* _Your instructions_
Copy the lines exactly as they appear, starting with the first line of the records and ending with the line that contains "O 4.9 3.609 18.423".

Collected data

O 3.045 9.826 7.905
O 3.082 6.84 8.15
O 3.98 4.497 8.5
O 5.314 8.679 8.673
Si 4.472 10.071 8.678
O 6.716 6.516 9.002
O 0.556 2.949 9.237
O 8.104 3.951 9.246
O 8.279 9.181 9.252
Si 3.376 5.743 9.372
Si 5.685 7.483 9.753
Ba 0.825 8.779 9.783
O 3.072 2.466 10.067
O 4.526 0.268 10.151
O 1.239 0.544 10.2
O 5.744 2.963 10.225
Si 1.468 2.093 10.311
O 2.182 5.269 10.296
O 4.479 6.566 10.272
Si 7.271 3.494 10.58
Si 4.481 1.929 10.672
Si 7.889 9.002 10.844
O 6.448 8.224 10.969
O 7.948 2.285 11.387
O 10.337 5.559 11.42
O 7.62 4.799 11.526
O 1.738 7.501 11.469
O 9.035 8.169 11.591
O 7.673 10.368 11.611
Si 1.463 5.955 11.679
O 1.024 2.679 11.764
O 4.505 1.79 12.239
Si 9.061 5.077 12.302
Si 8.016 1.181 12.564
Ba 5.064 9.854 12.885
O 9.62 1.169 13.024
Si 0.072 2.573 13.063
O 9.45 3.742 13.112
O 2.015 5.383 13.069
Si 9.12 7.827 13.244
O 8.746 6.249 13.388
O 7.063 1.099 13.832
O 0.046 8.259 13.796
Ba 3.442 3.423 13.934
O 8.054 8.65 14.142
O 3.162 8.97 14.166
O 1.01 2.642 14.324
Ho 9.893 10.107 14.95
O 4.115 0.794 15.09
Ba 1.781 7.045 15.24
O 1.461 0.208 15.311
Si 2.983 10.104 15.291
Ho 6.081 1.041 16.031
O 9.291 1.391 16.119
O 7.159 3.107 16.333
Ho 7.701 7.772 16.312
Ho 1.122 2.177 16.437
O 2.759 3.669 16.529
O 9.736 8.842 16.619
O 6.627 9.559 16.577
Si 8.703 2.761 16.73
O 9.957 3.796 16.651
O 6.326 6.041 16.677
O 3.196 9.351 16.698
Hf 6.624 4.659 17.946
O 5.367 0.891 18.102
O 1.171 0.29 18.227
O 8.481 5.488 18.349
O 8.496 2.839 18.384
O 4.9 3.609 18.423
O 1.218 5.463 18.353
O 8.07 8.163 18.444
O 8.318 0.204 18.504
O 1.222 2.909 18.537
Hf 2.905 4.162 18.49
O 1.292 8.214 18.459
O 4.783 8.556 18.633
Hf 2.891 9.492 18.642
Hf 9.993 9.494 18.609
Hf 10.088 4.329 18.834
Hf 6.531 9.695 18.758
O 3.304 5.894 19.562
O 6.343 5.869 19.624
O 3.188 0.59 19.857
Hf 4.986 1.954 19.852
Hf 1.327 6.866 19.917
Hf 1.323 1.532 19.999
Hf 8.308 1.588 20.035
Hf 8.262 6.855 19.957
Hf 4.829 7.133 20.03
O 10.107 0.471 20.217
O 6.509 0.522 20.306
O 3.082 3.08 20.323
O 10.074 5.775 20.281
O 9.978 8.264 20.302
O 6.662 3.04 20.402
O 10.037 3.033 20.45
O 2.964 8.282 20.445
O 6.609 8.295 20.477
O 1.32 1.893 22.076
O 4.816 1.894 22.078
O 8.319 1.894 22.077
O 1.32 7.144 22.081
O 4.817 7.143 22.082
O 8.316 7.145 22.081
O 1.317 4.415 22.269
O 4.818 4.416 22.274
O 8.318 4.416 22.272
O 1.317 9.665 22.272
O 4.821 9.668 22.271
O 8.317 9.665 22.275
Hf 3.067 3.298 22.562
Hf 6.567 3.299 22.562
Hf 10.067 3.298 22.562
Hf 3.068 8.548 22.565
Hf 6.566 8.547 22.568
Hf 10.067 8.548 22.566
Hf 1.318 0.632 23.658
Hf 4.819 0.632 23.659
Hf 8.318 0.631 23.66
Hf 1.318 5.881 23.66
Hf 4.817 5.882 23.663
Hf 8.318 5.882 23.661
O 3.066 1.922 24.034
O 6.569 1.916 24.029
O 10.067 1.918 24.03
O 3.067 7.172 24.037
O 6.565 7.167 24.037
O 10.068 7.169 24.035
O 3.065 4.73 24.088
O 6.569 4.726 24.091
O 10.068 4.728 24.089
O 3.069 9.982 24.087
O 6.567 9.976 24.096
O 10.068 9.978 24.092

A slab (Ba4Hf24Ho4O106Si24), relaxed in r2SCAN:
162
Lattice="10.5 0 0 0 10.5 0 0 0 29" pbc="T T F"
O 3.067 4.83 5.09
O 5.625 4.54 5.21
O 4.667 7.1 5.158
O 2.52 8.545 5.285
O 5.421 1.825 5.47
O 1.335 2.779 5.499
O 0.708 10.421 5.542
Si 4.436 5.567 5.604
O 0.04 7.7 5.62
O 4.965 9.688 5.602
O 9.241 5.176 5.73
Si 4.02 8.399 5.894
O 3.071 0.876 5.991
O 7.597 3.036 5.969
Si 1.106 8.886 6.002
Si 1.522 1.25 6.105
Si 5.995 3.208 6.074
Si 2.011 4.146 6.132
Si 4.64 0.647 6.236
Si 10.241 6.297 6.397
O 1.077 5.396 6.586
Si 8.636 4.002 6.699
O 4.352 5.691 7.224
O 9.753 3.099 7.441
O 2.792 3.655 7.485
O 3.855 8.33 7.524
O 1.115 1.322 7.65
O 5.402 3.393 7.599
O 1.316 8.785 7.629
O 5.012 0.699 7.82
O 9.558 6.74 7.817
O 7.817 4.798 7.856
Si 4.153 4.334 8.084
Si 10.461 2.067 8.458
Si 2.661 8.774 8.546
Si 8.626 5.834 8.785
O 9.358 1.029 8.981
Si 4.166 0.713 9.292
O 3.104 9.978 9.414
O 1.957 7.472 9.519
O 10.03 5.404 9.645
O 0.688 2.851 9.661
O 4.471 4.506 9.666
O 7.921 6.982 9.69
O 3.086 1.838 9.853
Si 0.758 6.452 10.19
O 5.229 0.451 10.449
Si 9.431 0.519 10.514
O 8.888 9.502 10.505
Si 1.638 2.004 10.67
Si 8.724 7.922 10.786
O 0.559 0.678 10.961
O 6.709 3.447 10.975
O 10.274 7.495 11.028
Si 5.384 4.415 11.05
O 5.405 8.384 11.098
O 1.588 5.564 11.233
O 8.424 1.38 11.41
O 5.956 5.874 11.427
Si 5.117 9.879 11.716
Si 7.892 2.835 11.971
O 1.87 2.724 12.081
Si 6.167 7.326 12.06
O 7.789 7.726 12.091
O 4.358 4.005 12.233
O 9.223 3.624 12.318
O 3.714 9.911 12.517
O 6.279 10.376 12.692
Hf 2.61 4.906 12.756
Ba 1.263 8.973 12.929
O 7.086 2.604 13.389
O 3.095 6.589 13.523
O 5.88 7.558 13.617
Ba 4.453 1.65 13.727
Ho 0.204 2.649 13.656
Ho 7.443 9.328 14.153
O 0.73 0.726 14.279
O 9.492 8.61 14.348
O 1.618 4.21 14.394
O 8.306 0.713 14.803
Si 7.711 2.201 14.867
Ho 4.07 7.917 14.942
O 9.041 3.109 15.243
O 5.651 9.803 15.578
O 3.844 3.188 15.657
Ba 7.973 6.409 15.684
O 1.932 8.664 15.691
O 6.463 2.484 15.84
Ho 10.233 10.058 15.786
O 5.505 6.999 16.179
Hf 2.43 4.436 16.35
O 7.922 9.012 16.591
O 2.944 6.299 16.712
Si 6.511 9.745 16.975
O 0.558 4.385 17.136
Hf 4.966 2.595 17.208
O 10.023 1.217 17.267
Hf 9.49 3.142 17.319
O 8.141 4.63 17.33
Hf 1.744 7.891 17.534
O 6.901 0.687 17.7
O 4.092 0.865 17.734
O 5.205 4.744 17.819
O 0.555 9.491 18.046
O 3.048 3.428 18.065
Hf 5.17 6.907 18.052
O 5.667 8.978 18.157
O 0.398 6.687 18.349
O 7.106 6.691 18.428
O 3.375 8.187 18.649
O 8.27 2.928 19.022
Hf 0.372 0.822 19.09
O 0.313 2.865 19.099
Hf 7.251 4.76 19.137
Hf 3.976 10.093 19.213
O 5.693 2.875 19.349
Hf 0.463 4.891 19.354
Ba 8.904 8.179 19.412
Hf 7.23 1.347 19.52
Hf 4.053 4.202 19.6
O 2.202 0.402 19.917
O 9.072 0.41 19.951
O 2.297 5.306 19.992
O 9.091 5.454 19.996
O 5.431 5.645 20.046
O 5.597 0.308 20.107
O 0.376 4.21 21.661
O 3.873 4.208 21.663
O 7.373 4.209 21.661
O 0.375 9.46 21.66
O 3.873 9.458 21.661
O 7.375 9.459 21.658
O 0.376 1.487 21.854
O 3.875 1.486 21.855
O 7.374 1.486 21.854
O 0.376 6.737 21.855
O 3.875 6.735 21.858
O 7.376 6.735 21.854
Hf 2.124 0.373 22.145
Hf 5.624 0.373 22.143
Hf 9.125 0.374 22.143
Hf 2.124 5.622 22.146
Hf 5.625 5.622 22.146
Hf 9.126 5.623 22.145
Hf 0.376 2.958 23.244
Hf 3.875 2.958 23.245
Hf 7.375 2.958 23.244
Hf 0.375 8.21 23.244
Hf 3.876 8.208 23.245
Hf 7.376 8.209 23.242
O 2.122 4.253 23.621
O 5.624 4.254 23.62
O 9.125 4.252 23.617
O 2.123 9.503 23.618
O 5.626 9.504 23.617
O 9.123 9.503 23.615
O 2.126 1.811 23.669
O 5.625 1.813 23.669
O 9.124 1.811 23.668
O 2.125 7.062 23.67
O 5.626 7.064 23.668
O 9.125 7.062 23.669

* _Answer to this exercise_
O 3.045 9.826 7.905
O 3.082 6.84 8.15
O 3.98 4.497 8.5
O 5.314 8.679 8.673
Si 4.472 10.071 8.678
O 6.716 6.516 9.002
O 0.556 2.949 9.237
O 8.104 3.951 9.246
O 8.279 9.181 9.252
Si 3.376 5.743 9.372
Si 5.685 7.483 9.753
Ba 0.825 8.779 9.783
O 3.072 2.466 10.067
O 4.526 0.268 10.151
O 1.239 0.544 10.2
O 5.744 2.963 10.225
Si 1.468 2.093 10.311
O 2.182 5.269 10.296
O 4.479 6.566 10.272
Si 7.271 3.494 10.58
Si 4.481 1.929 10.672
Si 7.889 9.002 10.844
O 6.448 8.224 10.969
O 7.948 2.285 11.387
O 10.337 5.559 11.42
O 7.62 4.799 11.526
O 1.738 7.501 11.469
O 9.035 8.169 11.591
O 7.673 10.368 11.611
Si 1.463 5.955 11.679
O 1.024 2.679 11.764
O 4.505 1.79 12.239
Si 9.061 5.077 12.302
Si 8.016 1.181 12.564
Ba 5.064 9.854 12.885
O 9.62 1.169 13.024
Si 0.072 2.573 13.063
O 9.45 3.742 13.112
O 2.015 5.383 13.069
Si 9.12 7.827 13.244
O 8.746 6.249 13.388
O 7.063 1.099 13.832
O 0.046 8.259 13.796
Ba 3.442 3.423 13.934
O 8.054 8.65 14.142
O 3.162 8.97 14.166
O 1.01 2.642 14.324
Ho 9.893 10.107 14.95
O 4.115 0.794 15.09
Ba 1.781 7.045 15.24
O 1.461 0.208 15.311
Si 2.983 10.104 15.291
Ho 6.081 1.041 16.031
O 9.291 1.391 16.119
O 7.159 3.107 16.333
Ho 7.701 7.772 16.312
Ho 1.122 2.177 16.437
O 2.759 3.669 16.529
O 9.736 8.842 16.619
O 6.627 9.559 16.577
Si 8.703 2.761 16.73
O 9.957 3.796 16.651
O 6.326 6.041 16.677
O 3.196 9.351 16.698
Hf 6.624 4.659 17.946
O 5.367 0.891 18.102
O 1.171 0.29 18.227
O 8.481 5.488 18.349
O 8.496 2.839 18.384
O 4.9 3.609 18.423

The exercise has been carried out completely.